#### PROBLEM:
Copy each line of the records that includes "averaged".

#### GIVEN DATA:

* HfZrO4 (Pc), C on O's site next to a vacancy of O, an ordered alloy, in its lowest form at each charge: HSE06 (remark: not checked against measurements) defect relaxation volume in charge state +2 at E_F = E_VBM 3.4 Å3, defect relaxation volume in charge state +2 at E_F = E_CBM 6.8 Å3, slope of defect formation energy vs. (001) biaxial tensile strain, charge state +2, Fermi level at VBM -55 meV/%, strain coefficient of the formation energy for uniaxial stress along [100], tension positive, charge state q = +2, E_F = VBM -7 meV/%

...

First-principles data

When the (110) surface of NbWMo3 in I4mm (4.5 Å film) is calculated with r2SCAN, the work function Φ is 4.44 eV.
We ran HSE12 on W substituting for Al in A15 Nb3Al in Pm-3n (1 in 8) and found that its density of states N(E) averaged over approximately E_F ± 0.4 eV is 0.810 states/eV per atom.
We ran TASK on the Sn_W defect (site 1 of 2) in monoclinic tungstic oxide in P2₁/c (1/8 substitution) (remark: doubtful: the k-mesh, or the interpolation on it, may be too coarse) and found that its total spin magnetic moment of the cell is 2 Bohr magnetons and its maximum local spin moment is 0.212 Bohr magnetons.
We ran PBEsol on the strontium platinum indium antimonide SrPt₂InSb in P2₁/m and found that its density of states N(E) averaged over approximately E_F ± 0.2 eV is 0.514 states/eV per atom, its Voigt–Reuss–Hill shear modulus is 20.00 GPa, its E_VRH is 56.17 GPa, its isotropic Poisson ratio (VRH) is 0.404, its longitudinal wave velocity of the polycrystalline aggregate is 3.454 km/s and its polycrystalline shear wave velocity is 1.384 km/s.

---

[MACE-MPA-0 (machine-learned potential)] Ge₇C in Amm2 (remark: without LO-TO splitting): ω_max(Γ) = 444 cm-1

#### TASK OUTPUT:
We ran HSE12 on W substituting for Al in A15 Nb3Al in Pm-3n (1 in 8) and found that its density of states N(E) averaged over approximately E_F ± 0.4 eV is 0.810 states/eV per atom.
We ran PBEsol on the strontium platinum indium antimonide SrPt₂InSb in P2₁/m and found that its density of states N(E) averaged over approximately E_F ± 0.2 eV is 0.514 states/eV per atom, its Voigt–Reuss–Hill shear modulus is 20.00 GPa, its E_VRH is 56.17 GPa, its isotropic Poisson ratio (VRH) is 0.404, its longitudinal wave velocity of the polycrystalline aggregate is 3.454 km/s and its polycrystalline shear wave velocity is 1.384 km/s.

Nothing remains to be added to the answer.